• [TASK ITEM] In this exercise, restate the listing word for word.

• [DATASET RECORDS]

Relaxed structures: Pm-3m YAg(110) on Im-3m W(110)

4 cells of YAg(110) on 11 of W(110), with [1-10] along [1-13]; the film is strained by +2.6% and +2.6% in the plane and −2.2% along its normal. The learned potential PET-MAD placed the film on the substrate, for up to three pairs of terminations. DFT then relaxed up to 6 Å on each side of the interface, with the rest of the substrate held and the rest of the film rigid, and the same atoms of each slab alone.

The interface (20 Ag, 66 W and 20 Y atoms), relaxed in r2SCAN+rVV10:
106
Lattice="0.9119 5.1584 0 -14.5901 2.5792 0 0 0 38.4" pbc="T T F"
W -7.294 1.292 7.434
W -4.559 1.292 7.434
W -1.823 1.292 7.434
W -13.677 3.871 7.434
W -10.942 3.871 7.434
W -8.206 3.871 7.434
W -5.47 3.871 7.434
W -2.735 3.871 7.434
W 0.001 3.872 7.434
W -11.854 6.451 7.434
W -9.118 6.451 7.434
W 0.001 0.001 9.585
W -11.853 2.58 9.585
W -9.118 2.58 9.585
W -6.382 2.58 9.585
W -3.646 2.58 9.585
W -0.911 2.58 9.585
W -12.765 5.16 9.585
W -10.029 5.16 9.585
W -7.294 5.16 9.585
W -4.558 5.16 9.585
W -1.822 5.16 9.585
W -7.295 1.29 11.813
W -4.559 1.29 11.813
W -1.824 1.29 11.813
W -13.678 3.869 11.813
W -10.943 3.869 11.813
W -8.207 3.869 11.813
W -5.471 3.869 11.813
W -2.736 3.869 11.813
W 0 3.869 11.813
W -11.854 6.448 11.813
W -9.119 6.448 11.813
W -11.853 2.57 14.048
W -3.648 2.59 14.038
W -0.908 2.58 14.032
W -12.762 5.15 14.047
W -4.566 5.17 14.05
W -1.828 5.164 14.036
W 0.91 5.152 14.035
W -9.119 2.58 14.063
W -6.386 2.587 14.054
W -10.029 5.154 14.057
W -7.297 5.162 14.059
W -7.292 1.321 16.309
W -4.562 1.322 16.281
W -1.825 1.296 16.256
W -13.675 3.847 16.276
W -10.948 3.836 16.301
W -8.211 3.863 16.309
W -5.466 3.892 16.289
W -2.735 3.889 16.259
W 0.001 3.862 16.257
W -11.863 6.427 16.281
W -9.117 6.447 16.306
W -0.94 2.554 18.42
W -1.776 5.247 18.427
W -11.895 2.483 18.521
W -6.35 2.648 18.525
W -3.606 2.678 18.504
W -12.849 5.045 18.468
W -10.112 5.093 18.456
W 0.883 5.088 18.489
W -7.238 5.203 18.481
W -4.473 5.258 18.464
W -9.126 2.577 18.573
Ag 0.158 1.342 20.933
Ag -4.086 1.368 20.92
Ag -7.386 1.96 21.004
Ag -11.062 3.397 20.974
Y -1.604 3.874 21.021
Y -8.806 5.322 21.029
Y -5.286 4.291 21.085
Y -12.324 6.189 21.094
Y -1.947 1.339 23.412
Y -5.6 1.969 23.539
Y -9.238 2.682 23.458
Y -12.867 3.37 23.533
Ag 0.283 3.567 23.517
Ag -3.306 4.33 23.545
Ag -6.985 5.022 23.573
Ag -10.604 5.491 23.57
Ag -0.129 1.054 25.976
Ag -3.777 1.699 25.976
Ag -7.424 2.344 25.976
Ag -11.072 2.988 25.976
Y -1.497 3.956 25.976
Y -5.144 4.601 25.976
Y -8.792 5.245 25.976
Y -12.439 5.89 25.976
Y -1.952 1.372 28.453
Y -5.6 2.017 28.453
Y -9.247 2.661 28.453
Y -12.895 3.306 28.453
Ag 0.325 3.627 28.535
Ag -3.322 4.271 28.535
Ag -6.97 4.916 28.535
Ag -10.617 5.561 28.535
Ag -0.13 1.05 30.782
Ag -3.777 1.695 30.782
Ag -7.425 2.34 30.782
Ag -11.072 2.985 30.782
Y -1.495 3.954 30.93
Y -5.142 4.599 30.93
Y -8.79 5.244 30.93
Y -12.437 5.888 30.93

The strained slab of Pm-3m YAg(110) alone (20 Ag and 20 Y atoms), relaxed in r2SCAN+rVV10:
40
Lattice="0.9119 5.1584 0 -14.5901 2.5792 0 0 0 23.04" pbc="T T F"
Y -1.505 3.961 6.566
Y -5.152 4.606 6.566
Y -8.8 5.251 6.566
Y -12.447 5.896 6.566
Ag -0.138 1.059 6.734
Ag -3.785 1.704 6.734
Ag -7.433 2.349 6.735
Ag -11.08 2.994 6.734
Ag 0.318 3.638 8.979
Ag -3.329 4.283 8.979
Ag -6.977 4.928 8.979
Ag -10.624 5.572 8.979
Y -1.962 1.382 9.055
Y -5.609 2.027 9.055
Y -9.257 2.672 9.055
Y -12.904 3.317 9.055
Ag -0.137 1.061 11.52
Ag -3.785 1.706 11.52
Ag -7.432 2.351 11.52
Ag -11.08 2.995 11.52
Y -1.505 3.963 11.52
Y -5.153 4.607 11.52
Y -8.8 5.252 11.52
Y -12.448 5.897 11.52
Y -1.96 1.379 13.996
Y -5.608 2.023 13.996
Y -9.255 2.668 13.996
Y -12.903 3.313 13.996
Ag 0.317 3.633 14.079
Ag -3.33 4.278 14.079
Ag -6.978 4.923 14.079
Ag -10.626 5.568 14.079
Ag -0.138 1.057 16.326
Ag -3.786 1.702 16.326
Ag -7.433 2.347 16.326
Ag -11.081 2.991 16.326
Y -1.503 3.961 16.474
Y -5.15 4.606 16.474
Y -8.798 5.25 16.474
Y -12.445 5.895 16.474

• [EXERCISE RESPONSE]
Relaxed structures: Pm-3m YAg(110) on Im-3m W(110)

4 cells of YAg(110) on 11 of W(110), with [1-10] along [1-13]; the film is strained by +2.6% and +2.6% in the plane and −2.2% along its normal. The learned potential PET-MAD placed the film on the substrate, for up to three pairs of terminations. DFT then relaxed up to 6 Å on each side of the interface, with the rest of the substrate held and the rest of the film rigid, and the same atoms of each slab alone.

The interface (20 Ag, 66 W and 20 Y atoms), relaxed in r2SCAN+rVV10:
106
Lattice="0.9119 5.1584 0 -14.5901 2.5792 0 0 0 38.4" pbc="T T F"
W -7.294 1.292 7.434
W -4.559 1.292 7.434
W -1.823 1.292 7.434
W -13.677 3.871 7.434
W -10.942 3.871 7.434
W -8.206 3.871 7.434
W -5.47 3.871 7.434
W -2.735 3.871 7.434
W 0.001 3.872 7.434
W -11.854 6.451 7.434
W -9.118 6.451 7.434
W 0.001 0.001 9.585
W -11.853 2.58 9.585
W -9.118 2.58 9.585
W -6.382 2.58 9.585
W -3.646 2.58 9.585
W -0.911 2.58 9.585
W -12.765 5.16 9.585
W -10.029 5.16 9.585
W -7.294 5.16 9.585
W -4.558 5.16 9.585
W -1.822 5.16 9.585
W -7.295 1.29 11.813
W -4.559 1.29 11.813
W -1.824 1.29 11.813
W -13.678 3.869 11.813
W -10.943 3.869 11.813
W -8.207 3.869 11.813
W -5.471 3.869 11.813
W -2.736 3.869 11.813
W 0 3.869 11.813
W -11.854 6.448 11.813
W -9.119 6.448 11.813
W -11.853 2.57 14.048
W -3.648 2.59 14.038
W -0.908 2.58 14.032
W -12.762 5.15 14.047
W -4.566 5.17 14.05
W -1.828 5.164 14.036
W 0.91 5.152 14.035
W -9.119 2.58 14.063
W -6.386 2.587 14.054
W -10.029 5.154 14.057
W -7.297 5.162 14.059
W -7.292 1.321 16.309
W -4.562 1.322 16.281
W -1.825 1.296 16.256
W -13.675 3.847 16.276
W -10.948 3.836 16.301
W -8.211 3.863 16.309
W -5.466 3.892 16.289
W -2.735 3.889 16.259
W 0.001 3.862 16.257
W -11.863 6.427 16.281
W -9.117 6.447 16.306
W -0.94 2.554 18.42
W -1.776 5.247 18.427
W -11.895 2.483 18.521
W -6.35 2.648 18.525
W -3.606 2.678 18.504
W -12.849 5.045 18.468
W -10.112 5.093 18.456
W 0.883 5.088 18.489
W -7.238 5.203 18.481
W -4.473 5.258 18.464
W -9.126 2.577 18.573
Ag 0.158 1.342 20.933
Ag -4.086 1.368 20.92
Ag -7.386 1.96 21.004
Ag -11.062 3.397 20.974
Y -1.604 3.874 21.021
Y -8.806 5.322 21.029
Y -5.286 4.291 21.085
Y -12.324 6.189 21.094
Y -1.947 1.339 23.412
Y -5.6 1.969 23.539
Y -9.238 2.682 23.458
Y -12.867 3.37 23.533
Ag 0.283 3.567 23.517
Ag -3.306 4.33 23.545
Ag -6.985 5.022 23.573
Ag -10.604 5.491 23.57
Ag -0.129 1.054 25.976
Ag -3.777 1.699 25.976
Ag -7.424 2.344 25.976
Ag -11.072 2.988 25.976
Y -1.497 3.956 25.976
Y -5.144 4.601 25.976
Y -8.792 5.245 25.976
Y -12.439 5.89 25.976
Y -1.952 1.372 28.453
Y -5.6 2.017 28.453
Y -9.247 2.661 28.453
Y -12.895 3.306 28.453
Ag 0.325 3.627 28.535
Ag -3.322 4.271 28.535
Ag -6.97 4.916 28.535
Ag -10.617 5.561 28.535
Ag -0.13 1.05 30.782
Ag -3.777 1.695 30.782
Ag -7.425 2.34 30.782
Ag -11.072 2.985 30.782
Y -1.495 3.954 30.93
Y -5.142 4.599 30.93
Y -8.79 5.244 30.93
Y -12.437 5.888 30.93

The strained slab of Pm-3m YAg(110) alone (20 Ag and 20 Y atoms), relaxed in r2SCAN+rVV10:
40
Lattice="0.9119 5.1584 0 -14.5901 2.5792 0 0 0 23.04" pbc="T T F"
Y -1.505 3.961 6.566
Y -5.152 4.606 6.566
Y -8.8 5.251 6.566
Y -12.447 5.896 6.566
Ag -0.138 1.059 6.734
Ag -3.785 1.704 6.734
Ag -7.433 2.349 6.735
Ag -11.08 2.994 6.734
Ag 0.318 3.638 8.979
Ag -3.329 4.283 8.979
Ag -6.977 4.928 8.979
Ag -10.624 5.572 8.979
Y -1.962 1.382 9.055
Y -5.609 2.027 9.055
Y -9.257 2.672 9.055
Y -12.904 3.317 9.055
Ag -0.137 1.061 11.52
Ag -3.785 1.706 11.52
Ag -7.432 2.351 11.52
Ag -11.08 2.995 11.52
Y -1.505 3.963 11.52
Y -5.153 4.607 11.52
Y -8.8 5.252 11.52
Y -12.448 5.897 11.52
Y -1.96 1.379 13.996
Y -5.608 2.023 13.996
Y -9.255 2.668 13.996
Y -12.903 3.313 13.996
Ag 0.317 3.633 14.079
Ag -3.33 4.278 14.079
Ag -6.978 4.923 14.079
Ag -10.626 5.568 14.079
Ag -0.138 1.057 16.326
Ag -3.786 1.702 16.326
Ag -7.433 2.347 16.326
Ag -11.081 2.991 16.326
Y -1.503 3.961 16.474
Y -5.15 4.606 16.474
Y -8.798 5.25 16.474
Y -12.445 5.895 16.474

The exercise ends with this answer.